» **PROBLEM REQUIREMENTS**: Return each line of the listing that contains the string "experimental".

(Beginning of GIVEN ENTRIES)

wolframite-type gallium tantalate, Pd_Ta, 1 of 4 replaced by HSE (remark: doubtful: it includes the strain energy of another functional's geometry) → substitution energy 11.44 eV
TiCuGe [I4/mmm], Bi_Ge, 1 of 18 replaced by HSE → substitution energy 1.75 eV
Hg7Se3Te4 [Cm], Ag substituting for Hg (site 6 of 7), 1 in 21 by r2SCAN+SOC (remark: doubtful: it includes the strain energy of another functional's geometry) → substitution energy 0.50 eV
h-tungsten trioxide [P6/mmm], Ag_W, 1 of 6 replaced by r2SCAN+rVV10 → substitution energy 13.57 eV
SnGe2Si3N8 [Imm2], O_N (next to 2 Ge and 2 Si), 1 of 16 replaced by LDA (remark: doubtful: it includes the strain energy of another functional's geometry) → substitution energy -0.83 eV
Ca2GeS4 [P2_1], N_S (site 3 of 4), 1 of 16 replaced by r2SCAN+D3(BJ) → substitution energy 3.24 eV
Sn2Ni4CaSr [P-6m2], Ga_Sn, 1 of 8 replaced by BEEF-vdW (remark: doubtful: it includes the strain energy of another functional's geometry) → substitution energy 0.00 eV
zinc metasilicate [R3m], Ga_Zn, 1 of 7 replaced by MACE-MPA-0 (machine-learned potential) → substitution energy -0.35 eV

Simulation summary

According to r2SCAN, monoclinic Pd8Sb2S (C2/m, #12) has an interband ε2 (0.5 eV) of 67, an interband ε2 (0.75 eV) of 39, an interband ε2 (1 eV) of 34, an interband ε2 (1.25 eV) of 26, an interband ε2 (1.5 eV) of 23 and an interband ε2 (2 eV) of 15. At the r2SCAN level, TaMn2Al5 (I4/mmm) shows an interband ε2 (3 eV) of 17 and an interband ε2 (5 eV) of 12.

Computed values

With LDA, we obtain for Zn2NCl (P3m1) (+3% biaxial strain in the (0001) plane) a volume of 16.3 Å³ per atom.

With LDA, we obtain for BePbAs$_{2}$ (R3m) a volume of 22.8 Å³ per atom.

With PBE, we obtain for Cs2KGaF6 (Fm-3m) a volume of 19.3 Å³ per atom.

Calculations on Sn$_{2}$Si (Imma) with vdW-DF yield a volume of 32.6 Å³ per atom.

With PBEsol, we obtain for BGaAlP3 (Imm2) a mean electron mass of 0.34 electron masses.

With LDA, we obtain for Rh (Fm$\bar{3}$m) a density of states within about 0.2 eV of the Fermi level of 1.327 states/eV per atom and a mean Fermi velocity of 6.058 10⁵ m/s.

Calculations on RbBr (Pm-3m) (on the lattice of CsBr) with HSE06@PBE yield a calculated band gap of 4.73 eV. As measured, unstrained RbBr (rocksalt, Fm-3m) has a band gap of 7.4 eV.

With PBE, we obtain for InAl3P2As2 (Pm) (+0.8% biaxial strain in the (001) plane) a lattice constant a of 7.059 Å, a lattice constant b of 4.078 Å, a lattice constant c of 7.004 Å, a density of 3.562 g/cm³, a mean distance to the nearest neighbour of 2.455 Å and a shortest distance from Al to its first shell of neighbours of 2.426 Å.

Computed values

Formula  Space group  Theory  Calculated least direct gap [eV]  Density [g/cm³]  Energy above competing phases [meV/atom]  experiment
AlSbTe  Ima2  r2SCANh  2.17  3.56  16  -
K2ThF6  No. 162  PBE0  9.31  3.75  71  K2ThF6 (hexagonal, P-62m): density = 4910 kg/m³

* CaLu₂O₄ (space group No. 62): r²SCAN elongation of the crystal's equilibrium form 1.165, equilibrium morphology flatness 1.11, fraction of the Wulff shape covered by the predominant {hkl} family 28 %, area-weighted mean surface energy from the Wulff construction 1.31 J m⁻², formation energy at a particle size of 5 nm -3.506 eV atom⁻¹, sphericity of the equilibrium crystal shape 0.93
* Ga₂Ni₅Zn(001) surface (space group No. 65), spin polarisation off: r²SCAN surface energy γ 2.10 J m⁻²
* Na₂Se₃Sn (space group No. 9): r²SCAN+rVV10 crystal density 3.70 g cm⁻³, energy relative to the most stable decomposition products 51 meV per atom, cohesion energy 3.20 eV atom⁻¹ [experimental value: Na2Se3Sn (orthorhombic): density 3.86 g/cm³ (single crystal, calculated from X-ray cell)]
* SiTi₂ (space group No. 140), dilute limit of Mg doping: r²SCAN Mg solution enthalpy 1.80 eV, solution energy of Mg at the solubility limit 1.80 eV, Mg solute misfit volume ΔV 8.2 Å³
* CoLu₁₂O₂₈Ta₃ (space group No. 1): r²SCAN crystal density 9.54 g cm⁻³, energy relative to the most stable decomposition products 30 meV per atom, cohesion energy 7.11 eV atom⁻¹
* zircon-type HfO₄Si: r²SCAN O vacancy formation energy E_vac at the surface 5.67 eV
* Rb₂S₂ (space group No. 189): r²SCAN+rVV10 crystal density 2.88 g cm⁻³, energy relative to the most stable decomposition products -33 meV per atom, cohesion energy 3.06 eV atom⁻¹ [experimental value: Rb2S2 (phase not stated): density 2.79 g/cm³]
* AgGaSe₄Sn (space group No. 82): r²SCAN+rVV10 net spin moment 0.00 μB/atom
* As₃GeLi₅(100) surface (space group No. 15): the study of adsorption in HSE06 (starting from r²SCAN's structures) (remark: at this coverage) H adsorption energy (HSE06) 0.06 eV, HSE06 adsorption energy of H relative to that of S 0.40 eV
* BiMg2O4 (space group Fd-3m), (311) surface: r²SCAN surface energy γ 0.90 J m⁻²
* NbPt₂ (space group No. 71): r²SCAN formation energy per atom -0.77 eV atom⁻¹
* Ti3Ge (space group I-4): LDA crystal density 5.70 g cm⁻³, energy relative to the most stable decomposition products 33 meV per atom, density of states at the Fermi level 1.22 per eV per atom
* Cu₂Se₃Si (space group No. 9): r²SCAN crystal density 5.25 g cm⁻³, cohesion energy 3.69 eV atom⁻¹ [experimental value: density 5.15 g/cm³ (β, monoclinic)]
* CoSn₆Y₂ (space group No. 65): r²SCAN crystal density 7.25 g cm⁻³, energy relative to the most stable decomposition products 15 meV per atom, cohesion energy 4.03 eV atom⁻¹, density of states at the Fermi level 0.40 per eV per atom
* Cu16Cd7PtO32 (space group I-4): r²SCAN+U largest local moment 0.44 μB, magnetization 0.00 T, modulus of the electron spin polarization P(E_F) 76 %
* FeMo₂O₈Tl (space group No. 147): r²SCAN+U+rVV10 largest local moment 4.03 μB, magnetization 0.00 T, E(lowest non-FM order) − E(FM) -4 meV per magnetic atom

(End of GIVEN ENTRIES)

» **RESPONSE**:
* Na₂Se₃Sn (space group No. 9): r²SCAN+rVV10 crystal density 3.70 g cm⁻³, energy relative to the most stable decomposition products 51 meV per atom, cohesion energy 3.20 eV atom⁻¹ [experimental value: Na2Se3Sn (orthorhombic): density 3.86 g/cm³ (single crystal, calculated from X-ray cell)]
* Rb₂S₂ (space group No. 189): r²SCAN+rVV10 crystal density 2.88 g cm⁻³, energy relative to the most stable decomposition products -33 meV per atom, cohesion energy 3.06 eV atom⁻¹ [experimental value: Rb2S2 (phase not stated): density 2.79 g/cm³]
* Cu₂Se₃Si (space group No. 9): r²SCAN crystal density 5.25 g cm⁻³, cohesion energy 3.69 eV atom⁻¹ [experimental value: density 5.15 g/cm³ (β, monoclinic)]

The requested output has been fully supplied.